Only lines holding "that" are wanted; copy each of them from the records below.

--

{"compound": "InGaZnO4 quenched into the amorphous state at 3 K ps⁻¹", "system": "O atom (bonded to 1 In, 1 Ga and 2 Zn; 3.29 Å from the defect) at an O vacancy holding one H (charge -1; as H on metal; the missing O was bonded to 1 In, 1 Ga and 2 Zn; nearest metals Ga at 1.2 Å, Ga at 1.7 Å, Ga at 2.8 Å, Zn at 3.0 Å and In at 3.3 Å)", "method": "LAK on r²SCAN geometries", "remark": "such values missed their lab check; a learned potential made the glass; it may ionize in a larger cell; metals trap two of the electrons, and in HSE06 such forms are almost never as stable as charge +1; the sign means little, as η is near 1", "quadrupole coupling C_Q of ¹⁷O [MHz]": 3.04}
{"compound": "Mo at the (10-11)[1-210] symmetric tilt grain boundary in hcp Ru", "system": "substituting for Ru, 7.6 solute atoms per nm²", "method": "LAK + Landauer transport", "remark": "the same calculation in r2SCAN missed its lab check on pure metals' clean boundaries; may not be converged", "specific resistance added to the clean boundary's [fΩ m²]": 0.163, "specific resistance [fΩ m²]": 0.451, "mean electron reflection probability [%]": 42.3, "Landauer conductance per area [×10¹⁵ S/m²]": 0.9388}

* bare Mo(110), O atom (in ClMoO; bonded to Mo, and to 3 Mo of the surface) of reacted MoOCl4 (split into ClMoO (on Mo) and 3 × Cl (on Mo)), coverage 0.89 per nm²: r2SCAN ΔSCF on r2SCAN+rVV10 geometries (remark: not checked against measurements; other products may be lower) O 1s core-electron binding energy shift (ΔCEBE) relative to O bound to Mo in an isolated MoOCl4 molecule once the adsorbate-free substrate's work function is added -3.71 eV, initial-state contribution to the O 1s core-level shift relative to O bonded to Mo in gas-phase MoOCl4, with the work function of the adsorbate-free surface added -1.23 eV, final-state contribution to the O 1s core-level shift relative to O bonded to Mo in gas-phase MoOCl4, with the work function of the adsorbate-free surface added -2.48 eV
* HfO2 on InAs(001) (In-term.), O atom (bonded to 3 Hf at 2.13 to 2.40 Å and 1 In at 2.19 Å; 1.6 Å into the amorphous HfO2 from the interface) in a stack: r2SCAN ΔSCF on HSE06 geometries (remark: atoms' shifts narrowly missed their lab check; one small model of the interface) O 1s CLS vs. mean BE inside a-HfO2 0.11 eV
* clean (111) surface of iridium, O atom (bonded to S) of intact adsorbed SO2, surface concentration Γ = 0.98 nm⁻²: r2SCAN ΔSCF on r2SCAN+rVV10 geometries (remark: not checked against measurements) O 1s core-electron binding energy shift (ΔCEBE) relative to O bound to S in an isolated SO2 molecule once the adsorbate-free substrate's work function is added -4.34 eV, initial-state contribution to the O 1s core-level shift relative to O bonded to S in gas-phase SO2, with the work function of the adsorbate-free surface added -0.83 eV, final-state contribution to the O 1s core-level shift relative to O bonded to S in gas-phase SO2, with the work function of the adsorbate-free surface added -3.51 eV
* bilayer of a-HfO2 on top of a-In2O3, O atom (bonded to 3 Hf at 1.99 to 2.14 Å; 5.3 Å into the amorphous HfO2 from the interface) in a stack: PBEsol ΔSCF on HSE06 geometries (remark: atoms' shifts narrowly missed their lab check; one small model of the interface; includes this model's interface dipole) O 1s CLS vs. mean BE inside a-In2O3 0.48 eV, initial-state O 1s core-level shift with respect to the average line position inside the a-In2O3 -0.03 eV, final-state part of the O 1s CLS (vs. a-In2O3 interior mean) 0.51 eV
* InGaZnO4 (amorphous, quench rate = 270 K/ps), O atom (neighbours Ga at 1.84 Å (which has 4 O), Zn at 2.00 Å (4 O), In at 2.11 Å (5 O)), quenched, defect-free, sample ID 1: r2SCAN ΔSCF (remark: not checked against measurements; a learned potential made the glass) O 1s chemical shift in binding energy, referenced to the average of all O sites in the defect-free film -0.39 eV
* hydroxylated α-Al2O3(0001) slab carrying 15.3 bridging OH groups per square nanometer of surface, O atom (in C8H8O2Ru; bonded to C; one of 2 alike) of the adsorbed product of the step Ru(chd)(CO)3 → Ru(chd)(CO)2* + CO (chd = 1,3-cyclohexadiene), surface concentration Γ = 0.73 nm⁻²: PBEsol ΔSCF on r2SCAN+rVV10 geometries (remark: not checked against measurements; the product may have lower forms) core-level O 1s binding-energy shift (relative to O bonded to C in gaseous Ru(chd)(CO)3) -1.89 eV

Formula & Space group & System & Functional & Remark & Calculated band gap [eV] & experimental value \\
\hline
yttrium orthoaluminate (YAlO$_{3}$) & #156 & -3% isotropic strain within the (0001) plane & DFT-HSE06 & - & 4.7 & - \\
SnZrCl$_{6}$ & #148 & ε = +1.6% along [0001], all other strain components zero & DD-r2SCANH & - & 4.1 & - \\
In3GaSe3S & R3m & +1.5% shear strain between [1-100] and [0001] & PBE0 & - & 1.9 & - \\
MgCd2Zn2Se5 & Imm2 & on the lattice of MgCd2Zn2S5 & DFT-r2SCAN & - & 2.0 & - \\
Sc$_{2}$CdIn & #225 & - & HISS & - & 0.0 & - \\
Cs$_{2}$SrFeO$_{6}$ & #225 & - & DFT-r2SCAN & not the ground state; doubtful: the gap is so narrow that the bands may be crossed or inverted & 0.0 & - \\
HfAl$_{2}$ & #191 & - & OFR2 & - & 0.0 & - \\
LaGa$_{2}$Cu$_{3}$O$_{6}$ & #12 & - & r2SCANh & - & 2.3 & - \\
germanium tetrabromide (GeBr$_{4}$) & #121 & constrained to the SiBr$_{4}$ lattice & M06-SX & - & 4.8 & - \\
ScNbCo$_{4}$ & #216 & - & rMS-RPBEl & - & 0.0 & - \\
MgIn2O4 & Cmcm & - & DFT-HSE06 & - & 3.0 & - \\
BeHg3TeS3 & R3m & -1.6% uniaxial strain along [1-100] & DD-r2SCANH & - & 1.3 & - \\
AgCr$_{4}$NiSe$_{8}$ & #216 & - & PBEsol+DMFT & - & 0.0 & - \\
Ta$_{2}$Cu & #11 & - & DFT-HSE06 & - & 0.0 & - \\
Rb$_{2}$K$_{2}$BeP$_{2}$ & #160 & - & DFT-HSE06 & - & 1.7 & - \\
Fe2GaV & Fm-3m & - & PBEsol+DMFT & - & 0.0 & - \\
MgPb3SnTe5 & R3m & - & B3LYP & - & 1.5 & - \\
CdNS3 & R-3 & - & TASK & - & 0.0 & - \\
Zn2SeTe & R3m & - & GW (G0W0@HSE06) & - & 2.0 & ZnSe0.5Te0.5 (alloy, F-43m): band gap = 2.3 eV \\
CsHg$_{2}$GaSe$_{4}$ & #23 & - & DFT-HSE06 & - & 2.4 & - \\
LiY$_{4}$Zn$_{2}$Al & #166 & - & DFT-HSE06 & - & 0.0 & - \\
LiLa$_{2}$FeO$_{6}$ & #148 & - & r2SCANh & not the ground state & 2.3 & - \\
ordered Ga$_{1.5}$Al$_{0.5}$PBi & #38 & - & DFT-r2SCAN & - & 0.0 & - \\
Pb$_{3}$ZnSSe$_{3}$ & #38 & - & DFT (LDA) & doubtful: the gap is so narrow that the bands may be crossed or inverted & 0.1 & - \\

--

§ **Answer area**
Cs$_{2}$SrFeO$_{6}$ & #225 & - & DFT-r2SCAN & not the ground state; doubtful: the gap is so narrow that the bands may be crossed or inverted & 0.0 & - \\
Pb$_{3}$ZnSSe$_{3}$ & #38 & - & DFT (LDA) & doubtful: the gap is so narrow that the bands may be crossed or inverted & 0.1 & - \\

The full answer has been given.